__Directions__:
From the entries below, return exactly the lines beginning at the one that contains "HSE06 on r2SCAN" and ending at the one that contains "DFT-r2SCAN run on CuAl2", both of them included, and only those lines.

[Stored data]
Computed values

PBE0-D3(BJ)/SMD//B3LYP-D4 run on the aqueous oxidation of the Ge-Si bond of GeH(OH)2-SiH3 (a cluster model of SiGe) by H2O2, 3 further explicit waters, etchant at 1 mol/L, multistep oxidation (remark: this method missed its lab check) finished: Gibbs energy of the reactant complex relative to the separated reactants (25 °C) = 15.4 kJ/mol, Gibbs energy of the first intermediate relative to the separated reactants (with the bond whole, 25 °C) = 73.0 kJ/mol, Gibbs energy of the second transition state relative to the separated reactants (Ge-Si breaks and H transfer, 25 °C) = 85.0 kJ/mol, Gibbs energy of the second intermediate relative to the separated reactants (with the bond broken and nothing in its place, 25 °C) = 42.6 kJ/mol, Gibbs energy of the third intermediate relative to the separated reactants (with the bond broken and nothing in its place, 25 °C) = 51.7 kJ/mol, Gibbs energy of the fourth transition state relative to the separated reactants (Si-O breaks and 3 H transfers, 25 °C) = 68.9 kJ/mol
PBEsol ΔSCF on HSE06 geometries run on amorphous SiO2 with an amorphous HfO2 overlayer, Si atom (bonded to 4 O at 1.59 to 1.71 Å; 2.1 Å from the defect's centre; 1.6 Å into the amorphous SiO2 from the interface) at an O vacancy (charge +2; 0.3 Å into the amorphous HfO2 from the interface) in a stack (remark: atoms' shifts narrowly missed their lab check; one small model of the interface; includes a wider rearrangement of the stack; atoms move off their sites; the frozen core made Si's shifts 12% too large in test molecules) finished: core-level Si 2p binding-energy shift (relative to the mean line inside the amorphous SiO2 without the defect) = 1.40 eV, initial-state part of the Si 2p shift (relative to the mean line inside the amorphous SiO2 without the defect) = 1.58 eV, final-state (screening) part of the Si 2p shift (relative to the mean line inside the amorphous SiO2 without the defect) = -0.18 eV
r2SCAN+rVV10 run on NH2/NH-terminated amorphous Si3N4 (4.3 NH2/nm², 4.3 NH/nm²), reaction PH2(tBu) → C4H10P* + H* (by P-H scission, with the H going to the surface's N, opening one of the surface's Si-N bonds; PH2(tBu) = (tert-butyl)phosphine), A = 1.16 nm² per cell (remark: this method missed its lab check on barriers; its edge-sharing tetrahedra may be unusually reactive; one patch of a glass that a learned potential made; the slab has a lower form) finished: activation barrier (from the adsorbed state) = 1.74 eV, transition-state energy (relative to the separated reactants) = 1.21 eV
DFT-r2SCAN run on a-InGaZnO4 (cooling rate 270 K/ps), O atom (bonded to 2 In and 1 Zn; to 2 In and 2 Zn without the defect; 3.56 Å from the defect) at interstitial H (charge -1; as H on metal; nearest metals In at 1.8 Å, Zn at 2.1 Å, In at 2.8 Å, Ga at 3.1 Å and Zn at 3.3 Å) (remark: not checked against measurements; a learned potential made the glass; usually not the lowest form at this charge; includes a lasting rearrangement of the glass; without the cell's charged background, about 0.2 eV higher per unit of positive charge; with the core hole its sign may differ) finished: initial-state O 1s binding-energy shift (relative to its element's mean in the defect-free film) = -0.58 eV, initial-state O 1s binding-energy shift (relative to the same atom without the defect) = 0.01 eV
BEEF-vdW on rescaled rev-vdW-DF2 geometries run on substitutional W at the Si site 1.6 Å below the Ni/Si-terminated NiSi(010) surface, axes chosen so that b < a < c (remark: the same calculation in rev-vdW-DF2 missed its lab check on pure metals; a host atom moved far off its site; metastable, as a structure with a displaced host atom lies lower) finished: substitution energy (W taken from solid W, Si returned to solid Si) = 1.88 eV, segregation energy (from the like site 5.0 Å deep, negative if this site is favored) = -1.27 eV
LAK ΔSCF on r2SCAN geometries run on amorphous Ga-Zn oxide (Ga:Zn = 1:1), Ga atom (with a share of the trapped electrons; neighbours O at 1.87, 1.94 and 2.11 Å; nearest metal Zn at 2.39 Å; 1.45 Å from the defect) at an O vacancy (charge 0; the missing O was bonded to 1 Ga and 2 Zn; nearest metals Ga at 1.4 Å, Zn at 1.6 Å, Zn at 2.2 Å, Ga at 3.1 Å and Ga at 3.5 Å) (remark: not checked against measurements; a learned potential made the glass) finished: core-level Ga 2p binding-energy shift (relative to its element's mean in the defect-free film) = -0.31 eV
DFT-r2SCAN run on Ga-Zn-O in the amorphous phase (Ga:Zn at. ratio 1:2), Zn atom (bonded to 4 O; 3.85 Å from the defect) at an O vacancy holding one H (charge +1; as H on metal; the missing O was bonded to 2 Ga and 1 Zn; nearest metals Ga at 1.7 Å, Zn at 2.9 Å, Ga at 3.0 Å, Zn at 3.4 Å and Zn at 3.4 Å) (remark: not checked against measurements; a learned potential made the glass; without the cell's charged background, about 0.2 eV higher per unit of positive charge; with the core hole its sign may differ) finished: initial-state Zn 1s binding-energy shift (relative to its element's mean in the defect-free film) = -0.19 eV, initial-state Zn 1s binding-energy shift (relative to the same atom without the defect) = -0.33 eV
optB88-vdW//r2SCAN+rVV10 run on bare Pt(111), reaction HfCp2Cl2 → Hf(C5H5)Cl2* + C5H5* (HfCp2Cl2 = dichlorobis(cyclopentadienyl)hafnium), 1.07 nm² cell (remark: not checked against measurements; its electronic state is in doubt) finished: reaction energy (from the separated reactants to the adsorbed products) = -3.09 eV
HSE06 on r2SCAN geometries run on In-Ga-O in the amorphous phase (In:Ga at. ratio 1:5), O atom (bonded to 3 Ga; 2.61 Å from the defect) at interstitial H (charge -1; as H on metal; nearest metals Ga at 1.5 Å, Ga at 2.5 Å, In at 2.5 Å, Ga at 3.0 Å and Ga at 3.2 Å) (remark: such values missed their lab check; a learned potential made the glass; usually not the lowest form at this charge; includes a lasting rearrangement of the glass) finished: quadrupole coupling C_Q of ¹⁷O = 6.81 MHz
r2SCAN with semicore states run on amorphous In2O3, In atom (bonded to 6 O at 2.09 to 2.29 Å), pristine, quenched model 3 (remark: such values missed their lab check, which had only other elements; a learned potential made the glass) finished: quadrupole coupling C_Q of ¹¹⁵In = -295 MHz
ωB97M(2)//PBE0-D3(BJ) run on gas-phase reaction Co(triaz)2 → Co(triaz) + triaz, triaz: 1,3-diisopropyltriazenido (remark: not checked against measurements; a ground state's spin is unsure) finished: bond dissociation enthalpy at 298 K = 372.4 kJ/mol
PW6B95-D3(BJ)//ωB97X-D3(BJ) run on ligand-exchange channel of the gas-phase InF3 + SiH3N(CH3)2 reaction leading to In(N(CH3)2)F2 + SiH3F (remark: not checked against measurements) finished: reaction enthalpy at 298 K = -50.5 kJ/mol
DFT-r2SCAN run on CuAl2 (I4/mcm, #140), Br in an interstitial position, ground-state configuration, 4 Al and 4 Cu around Br, matrix Al forced out of lattice positions finished: vibrational energy ħω of Br in the fixed host (lowest of three modes) = 19 meV, vibrational energy ħω of Br in the fixed host (middle of three modes) = 22 meV, vibrational energy ħω of Br in the fixed host (highest of three modes) = 22 meV
a collision-limit estimate on ωB97M-V//PBE0-D3(BJ) run on gas-phase reaction RuCp2 → RuCp + Cp (remark: not checked against measurements; unsure, as CCSD(T) disagrees) finished: log10 of an upper bound on the high-pressure rate constant in s⁻¹ (200 °C) = -41.7, log10 of an upper bound on the high-pressure rate constant in s⁻¹ (300 °C) = -30.6, log10 of an upper bound on the high-pressure rate constant in s⁻¹ (400 °C) = -22.7
r2SCAN on HSE06 geometries run on monoclinic HfO2 (P2_1/c, #14), pair made of a C-for-O substitution and a C-for-O substitution, charge -1, spin 1/2, on the O site with 4 Hf at a mean 2.20 Å and the O site with 3 Hf at a mean 2.08 Å, about C1 symmetry, nucleus: Hf with 6 O at 2.07 to 2.27 Å and 1 C at 2.35 Å, 3.7 Å from the atom with the most spin finished: net spin on the atom (in its Voronoi cell) = 0.053 electrons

__Written solution__:
HSE06 on r2SCAN geometries run on In-Ga-O in the amorphous phase (In:Ga at. ratio 1:5), O atom (bonded to 3 Ga; 2.61 Å from the defect) at interstitial H (charge -1; as H on metal; nearest metals Ga at 1.5 Å, Ga at 2.5 Å, In at 2.5 Å, Ga at 3.0 Å and Ga at 3.2 Å) (remark: such values missed their lab check; a learned potential made the glass; usually not the lowest form at this charge; includes a lasting rearrangement of the glass) finished: quadrupole coupling C_Q of ¹⁷O = 6.81 MHz
r2SCAN with semicore states run on amorphous In2O3, In atom (bonded to 6 O at 2.09 to 2.29 Å), pristine, quenched model 3 (remark: such values missed their lab check, which had only other elements; a learned potential made the glass) finished: quadrupole coupling C_Q of ¹¹⁵In = -295 MHz
ωB97M(2)//PBE0-D3(BJ) run on gas-phase reaction Co(triaz)2 → Co(triaz) + triaz, triaz: 1,3-diisopropyltriazenido (remark: not checked against measurements; a ground state's spin is unsure) finished: bond dissociation enthalpy at 298 K = 372.4 kJ/mol
PW6B95-D3(BJ)//ωB97X-D3(BJ) run on ligand-exchange channel of the gas-phase InF3 + SiH3N(CH3)2 reaction leading to In(N(CH3)2)F2 + SiH3F (remark: not checked against measurements) finished: reaction enthalpy at 298 K = -50.5 kJ/mol
DFT-r2SCAN run on CuAl2 (I4/mcm, #140), Br in an interstitial position, ground-state configuration, 4 Al and 4 Cu around Br, matrix Al forced out of lattice positions finished: vibrational energy ħω of Br in the fixed host (lowest of three modes) = 19 meV, vibrational energy ħω of Br in the fixed host (middle of three modes) = 22 meV, vibrational energy ħω of Br in the fixed host (highest of three modes) = 22 meV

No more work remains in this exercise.